* [Exercise description]: Restate verbatim the span of lines below between the line with "O -3.254 -10.348 3.339" and the line with "O 0.503 -10.223 5.058", including those two lines, and only that span.

***

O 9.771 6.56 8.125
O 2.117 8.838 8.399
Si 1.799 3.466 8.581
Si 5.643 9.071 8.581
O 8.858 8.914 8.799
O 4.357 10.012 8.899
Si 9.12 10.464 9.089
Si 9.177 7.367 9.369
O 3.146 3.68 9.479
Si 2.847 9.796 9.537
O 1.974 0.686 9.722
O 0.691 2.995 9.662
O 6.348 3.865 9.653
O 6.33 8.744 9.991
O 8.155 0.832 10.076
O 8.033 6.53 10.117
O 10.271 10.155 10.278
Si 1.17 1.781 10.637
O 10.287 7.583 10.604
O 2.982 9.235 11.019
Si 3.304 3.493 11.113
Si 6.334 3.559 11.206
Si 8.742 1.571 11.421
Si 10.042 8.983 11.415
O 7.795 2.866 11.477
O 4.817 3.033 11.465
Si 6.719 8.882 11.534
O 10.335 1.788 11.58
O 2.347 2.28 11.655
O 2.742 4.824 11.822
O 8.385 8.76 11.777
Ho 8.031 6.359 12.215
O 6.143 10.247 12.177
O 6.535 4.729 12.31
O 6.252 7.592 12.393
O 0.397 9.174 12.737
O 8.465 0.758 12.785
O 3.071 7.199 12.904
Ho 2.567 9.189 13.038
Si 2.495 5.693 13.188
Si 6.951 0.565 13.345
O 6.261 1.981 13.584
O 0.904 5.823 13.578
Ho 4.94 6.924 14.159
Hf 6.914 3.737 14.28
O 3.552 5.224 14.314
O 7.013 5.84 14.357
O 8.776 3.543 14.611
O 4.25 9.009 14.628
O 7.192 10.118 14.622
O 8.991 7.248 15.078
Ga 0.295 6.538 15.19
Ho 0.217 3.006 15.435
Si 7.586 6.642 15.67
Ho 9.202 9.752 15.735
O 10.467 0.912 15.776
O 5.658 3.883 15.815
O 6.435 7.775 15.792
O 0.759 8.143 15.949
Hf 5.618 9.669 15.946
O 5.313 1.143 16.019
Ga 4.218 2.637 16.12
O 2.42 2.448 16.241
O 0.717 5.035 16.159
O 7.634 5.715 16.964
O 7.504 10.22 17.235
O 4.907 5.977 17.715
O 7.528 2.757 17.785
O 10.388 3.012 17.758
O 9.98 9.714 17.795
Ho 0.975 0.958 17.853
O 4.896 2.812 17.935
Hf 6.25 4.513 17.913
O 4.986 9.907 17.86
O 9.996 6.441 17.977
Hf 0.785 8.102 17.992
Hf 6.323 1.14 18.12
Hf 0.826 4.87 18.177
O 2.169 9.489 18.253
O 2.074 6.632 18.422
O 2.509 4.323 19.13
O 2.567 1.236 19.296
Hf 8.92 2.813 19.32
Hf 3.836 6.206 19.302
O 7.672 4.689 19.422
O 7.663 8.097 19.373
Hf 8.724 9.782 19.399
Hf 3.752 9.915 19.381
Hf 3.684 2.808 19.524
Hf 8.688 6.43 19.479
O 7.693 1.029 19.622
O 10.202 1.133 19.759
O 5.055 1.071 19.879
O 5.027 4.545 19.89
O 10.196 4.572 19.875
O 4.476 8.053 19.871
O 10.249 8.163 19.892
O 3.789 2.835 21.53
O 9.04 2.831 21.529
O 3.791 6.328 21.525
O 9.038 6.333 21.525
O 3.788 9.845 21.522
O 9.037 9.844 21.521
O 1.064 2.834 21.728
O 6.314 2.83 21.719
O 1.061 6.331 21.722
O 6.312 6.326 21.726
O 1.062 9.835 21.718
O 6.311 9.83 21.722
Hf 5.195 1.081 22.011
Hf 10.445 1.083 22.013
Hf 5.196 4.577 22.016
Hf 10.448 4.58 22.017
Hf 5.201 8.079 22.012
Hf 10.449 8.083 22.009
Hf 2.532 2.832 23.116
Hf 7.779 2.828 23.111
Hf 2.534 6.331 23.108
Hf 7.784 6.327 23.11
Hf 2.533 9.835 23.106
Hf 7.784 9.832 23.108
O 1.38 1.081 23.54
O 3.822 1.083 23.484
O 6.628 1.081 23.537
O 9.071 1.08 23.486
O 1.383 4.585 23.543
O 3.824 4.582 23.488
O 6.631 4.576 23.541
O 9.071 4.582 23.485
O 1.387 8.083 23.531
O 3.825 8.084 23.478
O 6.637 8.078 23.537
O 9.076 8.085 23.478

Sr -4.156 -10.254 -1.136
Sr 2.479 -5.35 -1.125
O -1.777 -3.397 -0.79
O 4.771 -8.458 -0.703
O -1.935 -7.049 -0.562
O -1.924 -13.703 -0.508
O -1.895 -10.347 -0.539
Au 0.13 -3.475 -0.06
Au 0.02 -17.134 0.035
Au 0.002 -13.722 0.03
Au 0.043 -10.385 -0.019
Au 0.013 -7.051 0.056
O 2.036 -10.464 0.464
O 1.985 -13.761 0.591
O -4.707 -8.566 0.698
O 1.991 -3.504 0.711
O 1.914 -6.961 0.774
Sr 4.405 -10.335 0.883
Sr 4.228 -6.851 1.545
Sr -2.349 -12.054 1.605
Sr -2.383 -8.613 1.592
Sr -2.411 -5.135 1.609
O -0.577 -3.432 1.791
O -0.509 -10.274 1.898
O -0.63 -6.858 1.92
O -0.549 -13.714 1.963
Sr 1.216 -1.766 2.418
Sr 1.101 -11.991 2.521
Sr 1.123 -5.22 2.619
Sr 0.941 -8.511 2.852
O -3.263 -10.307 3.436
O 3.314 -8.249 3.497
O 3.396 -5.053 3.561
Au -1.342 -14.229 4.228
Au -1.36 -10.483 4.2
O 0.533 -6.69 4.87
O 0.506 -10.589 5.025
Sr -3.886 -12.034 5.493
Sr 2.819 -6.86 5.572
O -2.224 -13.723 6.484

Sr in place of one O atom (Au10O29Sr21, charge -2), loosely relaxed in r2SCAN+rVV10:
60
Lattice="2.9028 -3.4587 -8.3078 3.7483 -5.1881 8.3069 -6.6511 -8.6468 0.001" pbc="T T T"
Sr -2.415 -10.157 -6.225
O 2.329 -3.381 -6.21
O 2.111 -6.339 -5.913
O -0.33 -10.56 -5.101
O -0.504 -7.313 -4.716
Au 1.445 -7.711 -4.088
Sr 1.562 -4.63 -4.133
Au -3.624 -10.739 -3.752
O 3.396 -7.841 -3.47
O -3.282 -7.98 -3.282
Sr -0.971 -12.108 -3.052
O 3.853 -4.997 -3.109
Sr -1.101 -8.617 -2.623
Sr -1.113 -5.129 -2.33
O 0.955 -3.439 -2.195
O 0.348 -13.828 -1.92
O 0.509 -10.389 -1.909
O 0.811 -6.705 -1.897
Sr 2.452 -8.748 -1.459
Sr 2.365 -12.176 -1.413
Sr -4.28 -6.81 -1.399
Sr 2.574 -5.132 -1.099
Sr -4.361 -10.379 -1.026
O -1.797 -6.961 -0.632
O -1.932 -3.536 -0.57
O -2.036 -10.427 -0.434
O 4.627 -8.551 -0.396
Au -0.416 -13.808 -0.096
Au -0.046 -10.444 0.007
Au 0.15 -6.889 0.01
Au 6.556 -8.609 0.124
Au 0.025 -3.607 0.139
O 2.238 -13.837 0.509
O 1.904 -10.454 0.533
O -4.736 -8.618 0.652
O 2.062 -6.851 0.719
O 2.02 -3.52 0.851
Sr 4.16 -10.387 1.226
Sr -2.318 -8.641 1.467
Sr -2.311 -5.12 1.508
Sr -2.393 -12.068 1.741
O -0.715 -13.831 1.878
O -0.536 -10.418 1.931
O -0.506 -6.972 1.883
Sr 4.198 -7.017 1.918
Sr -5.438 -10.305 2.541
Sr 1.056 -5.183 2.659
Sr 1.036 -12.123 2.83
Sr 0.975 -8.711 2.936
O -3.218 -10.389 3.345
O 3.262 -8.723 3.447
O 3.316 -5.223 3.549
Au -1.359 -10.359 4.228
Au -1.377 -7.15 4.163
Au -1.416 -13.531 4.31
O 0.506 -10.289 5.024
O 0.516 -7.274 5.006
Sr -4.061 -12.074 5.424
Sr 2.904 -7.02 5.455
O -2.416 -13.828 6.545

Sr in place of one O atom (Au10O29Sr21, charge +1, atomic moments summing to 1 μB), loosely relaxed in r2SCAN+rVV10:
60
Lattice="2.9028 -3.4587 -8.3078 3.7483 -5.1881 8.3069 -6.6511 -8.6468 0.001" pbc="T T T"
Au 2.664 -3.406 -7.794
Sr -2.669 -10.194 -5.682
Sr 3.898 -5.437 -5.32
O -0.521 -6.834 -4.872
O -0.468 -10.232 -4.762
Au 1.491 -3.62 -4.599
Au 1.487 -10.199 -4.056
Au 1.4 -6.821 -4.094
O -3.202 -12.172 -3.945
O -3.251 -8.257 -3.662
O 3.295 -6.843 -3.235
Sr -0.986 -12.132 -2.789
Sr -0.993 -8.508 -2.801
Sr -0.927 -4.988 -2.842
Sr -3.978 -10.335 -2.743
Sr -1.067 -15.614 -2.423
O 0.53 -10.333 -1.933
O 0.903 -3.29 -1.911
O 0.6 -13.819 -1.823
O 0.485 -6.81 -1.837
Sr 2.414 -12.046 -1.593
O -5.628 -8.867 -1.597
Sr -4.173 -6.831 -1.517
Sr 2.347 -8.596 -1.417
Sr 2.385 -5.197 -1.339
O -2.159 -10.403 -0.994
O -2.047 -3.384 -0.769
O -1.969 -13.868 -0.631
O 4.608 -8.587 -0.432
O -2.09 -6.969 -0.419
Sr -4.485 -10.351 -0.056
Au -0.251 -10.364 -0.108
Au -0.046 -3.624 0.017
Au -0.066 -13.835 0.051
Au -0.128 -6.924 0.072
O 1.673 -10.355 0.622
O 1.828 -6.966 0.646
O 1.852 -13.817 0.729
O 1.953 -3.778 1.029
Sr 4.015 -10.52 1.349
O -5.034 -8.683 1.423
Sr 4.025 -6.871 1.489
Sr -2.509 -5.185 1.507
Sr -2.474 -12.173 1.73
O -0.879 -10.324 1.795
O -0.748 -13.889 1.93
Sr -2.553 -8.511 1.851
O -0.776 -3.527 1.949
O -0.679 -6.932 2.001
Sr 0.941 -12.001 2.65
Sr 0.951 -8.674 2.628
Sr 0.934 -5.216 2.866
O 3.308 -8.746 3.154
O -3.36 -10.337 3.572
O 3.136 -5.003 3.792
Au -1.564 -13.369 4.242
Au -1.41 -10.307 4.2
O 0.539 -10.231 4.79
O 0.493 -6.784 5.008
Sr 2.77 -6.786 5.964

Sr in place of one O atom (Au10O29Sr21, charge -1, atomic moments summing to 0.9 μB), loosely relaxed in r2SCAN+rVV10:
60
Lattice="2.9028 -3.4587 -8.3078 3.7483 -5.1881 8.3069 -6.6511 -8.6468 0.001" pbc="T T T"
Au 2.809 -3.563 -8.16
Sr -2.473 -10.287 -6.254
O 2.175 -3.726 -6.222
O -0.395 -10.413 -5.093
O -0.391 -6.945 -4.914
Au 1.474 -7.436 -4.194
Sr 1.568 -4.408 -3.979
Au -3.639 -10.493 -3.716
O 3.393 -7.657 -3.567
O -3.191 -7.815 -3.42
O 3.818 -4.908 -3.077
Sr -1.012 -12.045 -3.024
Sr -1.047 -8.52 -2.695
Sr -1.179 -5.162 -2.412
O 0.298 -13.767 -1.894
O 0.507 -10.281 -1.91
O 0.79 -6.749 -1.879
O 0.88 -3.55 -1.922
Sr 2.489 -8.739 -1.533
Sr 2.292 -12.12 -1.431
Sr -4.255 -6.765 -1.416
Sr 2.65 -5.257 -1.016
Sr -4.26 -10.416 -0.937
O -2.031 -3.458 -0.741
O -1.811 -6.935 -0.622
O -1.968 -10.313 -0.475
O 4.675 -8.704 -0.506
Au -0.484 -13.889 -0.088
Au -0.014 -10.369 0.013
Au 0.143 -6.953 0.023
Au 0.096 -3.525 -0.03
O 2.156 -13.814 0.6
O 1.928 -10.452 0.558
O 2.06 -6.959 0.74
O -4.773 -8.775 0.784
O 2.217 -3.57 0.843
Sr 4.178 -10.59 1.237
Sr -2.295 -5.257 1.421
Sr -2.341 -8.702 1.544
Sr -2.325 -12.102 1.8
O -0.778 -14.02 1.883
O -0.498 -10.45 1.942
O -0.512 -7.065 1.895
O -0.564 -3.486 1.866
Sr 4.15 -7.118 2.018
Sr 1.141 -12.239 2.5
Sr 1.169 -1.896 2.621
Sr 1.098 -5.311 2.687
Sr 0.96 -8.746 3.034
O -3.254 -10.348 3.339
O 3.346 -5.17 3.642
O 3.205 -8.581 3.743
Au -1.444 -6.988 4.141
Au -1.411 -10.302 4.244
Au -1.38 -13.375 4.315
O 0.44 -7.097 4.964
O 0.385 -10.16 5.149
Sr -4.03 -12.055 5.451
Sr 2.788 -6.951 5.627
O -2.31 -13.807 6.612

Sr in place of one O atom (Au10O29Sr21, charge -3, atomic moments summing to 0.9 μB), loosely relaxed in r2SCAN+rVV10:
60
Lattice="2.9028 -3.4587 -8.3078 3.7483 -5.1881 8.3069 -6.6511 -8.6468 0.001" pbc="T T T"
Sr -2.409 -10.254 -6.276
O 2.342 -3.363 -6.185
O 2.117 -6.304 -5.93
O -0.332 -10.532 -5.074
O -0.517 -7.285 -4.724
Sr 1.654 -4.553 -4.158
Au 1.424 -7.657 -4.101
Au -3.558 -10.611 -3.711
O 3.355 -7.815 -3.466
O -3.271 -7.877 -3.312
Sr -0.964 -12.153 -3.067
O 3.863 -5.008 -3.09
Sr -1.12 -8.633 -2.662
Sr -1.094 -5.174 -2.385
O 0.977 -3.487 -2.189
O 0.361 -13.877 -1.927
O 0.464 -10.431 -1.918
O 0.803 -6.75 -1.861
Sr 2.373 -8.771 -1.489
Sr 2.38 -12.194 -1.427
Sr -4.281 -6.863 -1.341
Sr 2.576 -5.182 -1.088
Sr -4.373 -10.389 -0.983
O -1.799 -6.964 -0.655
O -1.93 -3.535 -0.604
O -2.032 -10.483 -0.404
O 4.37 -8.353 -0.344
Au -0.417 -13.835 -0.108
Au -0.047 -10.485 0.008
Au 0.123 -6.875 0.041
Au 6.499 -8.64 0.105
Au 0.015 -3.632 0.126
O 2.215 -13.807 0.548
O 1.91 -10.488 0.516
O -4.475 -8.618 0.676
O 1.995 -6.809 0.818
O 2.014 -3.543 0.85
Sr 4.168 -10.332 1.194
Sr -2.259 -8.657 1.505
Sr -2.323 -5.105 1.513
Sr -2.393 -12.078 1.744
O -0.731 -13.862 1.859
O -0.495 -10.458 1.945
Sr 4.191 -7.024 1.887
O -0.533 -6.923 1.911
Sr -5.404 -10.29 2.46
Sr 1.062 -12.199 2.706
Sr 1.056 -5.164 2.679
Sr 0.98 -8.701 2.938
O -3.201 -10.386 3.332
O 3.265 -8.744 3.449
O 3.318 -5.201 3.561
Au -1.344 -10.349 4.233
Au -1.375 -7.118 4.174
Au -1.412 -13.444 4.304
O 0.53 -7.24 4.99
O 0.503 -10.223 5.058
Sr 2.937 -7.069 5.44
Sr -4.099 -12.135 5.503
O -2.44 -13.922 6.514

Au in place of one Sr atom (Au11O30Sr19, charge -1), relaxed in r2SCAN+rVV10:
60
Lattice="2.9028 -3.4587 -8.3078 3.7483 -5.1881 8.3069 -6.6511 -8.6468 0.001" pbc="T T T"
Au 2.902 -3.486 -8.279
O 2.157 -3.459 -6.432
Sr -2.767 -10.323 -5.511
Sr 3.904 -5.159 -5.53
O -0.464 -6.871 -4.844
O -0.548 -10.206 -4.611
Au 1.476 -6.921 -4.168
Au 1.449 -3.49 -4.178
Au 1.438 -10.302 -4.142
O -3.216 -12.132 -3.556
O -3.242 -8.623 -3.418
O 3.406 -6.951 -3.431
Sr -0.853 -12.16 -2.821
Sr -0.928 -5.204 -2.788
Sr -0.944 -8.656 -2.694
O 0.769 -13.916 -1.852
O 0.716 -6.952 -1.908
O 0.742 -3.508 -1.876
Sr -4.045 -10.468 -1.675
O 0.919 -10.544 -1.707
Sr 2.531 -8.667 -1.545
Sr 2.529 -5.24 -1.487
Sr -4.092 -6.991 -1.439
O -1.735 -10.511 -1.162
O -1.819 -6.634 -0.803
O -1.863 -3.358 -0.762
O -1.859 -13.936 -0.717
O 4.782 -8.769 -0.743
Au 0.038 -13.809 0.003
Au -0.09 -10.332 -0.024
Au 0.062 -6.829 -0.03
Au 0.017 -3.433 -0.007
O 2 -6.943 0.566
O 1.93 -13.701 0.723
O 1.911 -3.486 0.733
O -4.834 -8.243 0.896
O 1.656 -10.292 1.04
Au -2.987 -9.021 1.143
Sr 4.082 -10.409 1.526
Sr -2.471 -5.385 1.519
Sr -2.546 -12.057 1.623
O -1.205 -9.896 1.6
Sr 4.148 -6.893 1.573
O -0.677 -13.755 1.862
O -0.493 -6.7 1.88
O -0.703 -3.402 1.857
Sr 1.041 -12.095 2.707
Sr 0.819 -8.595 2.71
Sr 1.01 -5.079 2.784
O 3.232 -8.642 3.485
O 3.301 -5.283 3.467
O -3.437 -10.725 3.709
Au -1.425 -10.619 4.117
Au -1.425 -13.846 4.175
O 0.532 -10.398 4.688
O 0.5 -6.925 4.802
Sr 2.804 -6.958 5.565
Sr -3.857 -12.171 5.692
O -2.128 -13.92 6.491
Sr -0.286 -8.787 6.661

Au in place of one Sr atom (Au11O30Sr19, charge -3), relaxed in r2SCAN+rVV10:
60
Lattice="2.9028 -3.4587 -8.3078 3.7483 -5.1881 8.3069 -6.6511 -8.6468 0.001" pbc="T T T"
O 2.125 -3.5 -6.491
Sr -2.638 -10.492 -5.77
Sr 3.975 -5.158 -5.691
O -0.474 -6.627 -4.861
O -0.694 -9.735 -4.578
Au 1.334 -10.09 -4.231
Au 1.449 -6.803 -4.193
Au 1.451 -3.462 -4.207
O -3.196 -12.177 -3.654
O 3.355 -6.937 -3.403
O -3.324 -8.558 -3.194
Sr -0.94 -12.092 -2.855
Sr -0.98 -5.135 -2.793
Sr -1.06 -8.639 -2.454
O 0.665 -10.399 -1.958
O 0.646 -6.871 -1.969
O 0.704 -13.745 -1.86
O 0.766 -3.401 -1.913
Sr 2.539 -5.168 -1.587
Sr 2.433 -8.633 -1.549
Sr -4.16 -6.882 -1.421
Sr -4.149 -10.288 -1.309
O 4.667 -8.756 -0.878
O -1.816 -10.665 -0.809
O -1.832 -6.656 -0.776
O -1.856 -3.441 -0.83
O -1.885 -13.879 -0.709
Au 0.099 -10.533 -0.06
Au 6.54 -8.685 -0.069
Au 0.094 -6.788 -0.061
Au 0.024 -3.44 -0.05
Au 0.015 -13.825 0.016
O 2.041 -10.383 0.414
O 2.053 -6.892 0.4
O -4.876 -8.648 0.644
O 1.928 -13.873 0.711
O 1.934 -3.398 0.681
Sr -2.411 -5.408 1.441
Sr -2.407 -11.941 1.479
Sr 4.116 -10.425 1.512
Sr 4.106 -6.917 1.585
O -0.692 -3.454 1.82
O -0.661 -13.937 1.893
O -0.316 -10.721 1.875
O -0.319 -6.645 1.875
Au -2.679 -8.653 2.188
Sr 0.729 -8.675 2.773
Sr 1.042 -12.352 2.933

***

* [Solution to this problem]:
O -3.254 -10.348 3.339
O 3.346 -5.17 3.642
O 3.205 -8.581 3.743
Au -1.444 -6.988 4.141
Au -1.411 -10.302 4.244
Au -1.38 -13.375 4.315
O 0.44 -7.097 4.964
O 0.385 -10.16 5.149
Sr -4.03 -12.055 5.451
Sr 2.788 -6.951 5.627
O -2.31 -13.807 6.612

Sr in place of one O atom (Au10O29Sr21, charge -3, atomic moments summing to 0.9 μB), loosely relaxed in r2SCAN+rVV10:
60
Lattice="2.9028 -3.4587 -8.3078 3.7483 -5.1881 8.3069 -6.6511 -8.6468 0.001" pbc="T T T"
Sr -2.409 -10.254 -6.276
O 2.342 -3.363 -6.185
O 2.117 -6.304 -5.93
O -0.332 -10.532 -5.074
O -0.517 -7.285 -4.724
Sr 1.654 -4.553 -4.158
Au 1.424 -7.657 -4.101
Au -3.558 -10.611 -3.711
O 3.355 -7.815 -3.466
O -3.271 -7.877 -3.312
Sr -0.964 -12.153 -3.067
O 3.863 -5.008 -3.09
Sr -1.12 -8.633 -2.662
Sr -1.094 -5.174 -2.385
O 0.977 -3.487 -2.189
O 0.361 -13.877 -1.927
O 0.464 -10.431 -1.918
O 0.803 -6.75 -1.861
Sr 2.373 -8.771 -1.489
Sr 2.38 -12.194 -1.427
Sr -4.281 -6.863 -1.341
Sr 2.576 -5.182 -1.088
Sr -4.373 -10.389 -0.983
O -1.799 -6.964 -0.655
O -1.93 -3.535 -0.604
O -2.032 -10.483 -0.404
O 4.37 -8.353 -0.344
Au -0.417 -13.835 -0.108
Au -0.047 -10.485 0.008
Au 0.123 -6.875 0.041
Au 6.499 -8.64 0.105
Au 0.015 -3.632 0.126
O 2.215 -13.807 0.548
O 1.91 -10.488 0.516
O -4.475 -8.618 0.676
O 1.995 -6.809 0.818
O 2.014 -3.543 0.85
Sr 4.168 -10.332 1.194
Sr -2.259 -8.657 1.505
Sr -2.323 -5.105 1.513
Sr -2.393 -12.078 1.744
O -0.731 -13.862 1.859
O -0.495 -10.458 1.945
Sr 4.191 -7.024 1.887
O -0.533 -6.923 1.911
Sr -5.404 -10.29 2.46
Sr 1.062 -12.199 2.706
Sr 1.056 -5.164 2.679
Sr 0.98 -8.701 2.938
O -3.201 -10.386 3.332
O 3.265 -8.744 3.449
O 3.318 -5.201 3.561
Au -1.344 -10.349 4.233
Au -1.375 -7.118 4.174
Au -1.412 -13.444 4.304
O 0.53 -7.24 4.99
O 0.503 -10.223 5.058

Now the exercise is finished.